Exercise directions =
Would you print every entry exactly as it appears?

Extracted material =
* RhLi2F5 (Cmcm): ML-DFT-r2SCAN formation energy from the elements -2.46 eV per atom
* Sn2Ge4Se3S3 (P-1): ML-r²SCAN+rVV10 estimated E_gap 1.06 eV
* monolayer α-In2Se3 (octahedral In down) supported on Pb (111): ML-r²SCAN+rVV10 work of adhesion W_adh for rigid separation 0.52 J m-2
* Sc2La4Te6O27 (P2), (120) surface: ML-r²SCAN+rVV10 γ_surf 1.19 J m-2
* Ga3LiS5 (Ibam): ML-DFT-HSE06 estimated E_gap 2.95 eV
* RuAl(110) on Ga2O3(100) (β-gallia structure): ML-r²SCAN+rVV10 with HSE06 band edges ΦBn 0.32 eV
* C12H12IrI2N2 (C2/c): ML-DFT-HSE06 estimated E_gap 2.22 eV
* cesium dicyanamide (P63/m), (11-20) surface: ML-DFT-r2SCAN γ_surf 0.12 J m-2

Exercise solution =
* RhLi2F5 (Cmcm): ML-DFT-r2SCAN formation energy from the elements -2.46 eV per atom
* Sn2Ge4Se3S3 (P-1): ML-r²SCAN+rVV10 estimated E_gap 1.06 eV
* monolayer α-In2Se3 (octahedral In down) supported on Pb (111): ML-r²SCAN+rVV10 work of adhesion W_adh for rigid separation 0.52 J m-2
* Sc2La4Te6O27 (P2), (120) surface: ML-r²SCAN+rVV10 γ_surf 1.19 J m-2
* Ga3LiS5 (Ibam): ML-DFT-HSE06 estimated E_gap 2.95 eV
* RuAl(110) on Ga2O3(100) (β-gallia structure): ML-r²SCAN+rVV10 with HSE06 band edges ΦBn 0.32 eV
* C12H12IrI2N2 (C2/c): ML-DFT-HSE06 estimated E_gap 2.22 eV
* cesium dicyanamide (P63/m), (11-20) surface: ML-DFT-r2SCAN γ_surf 0.12 J m-2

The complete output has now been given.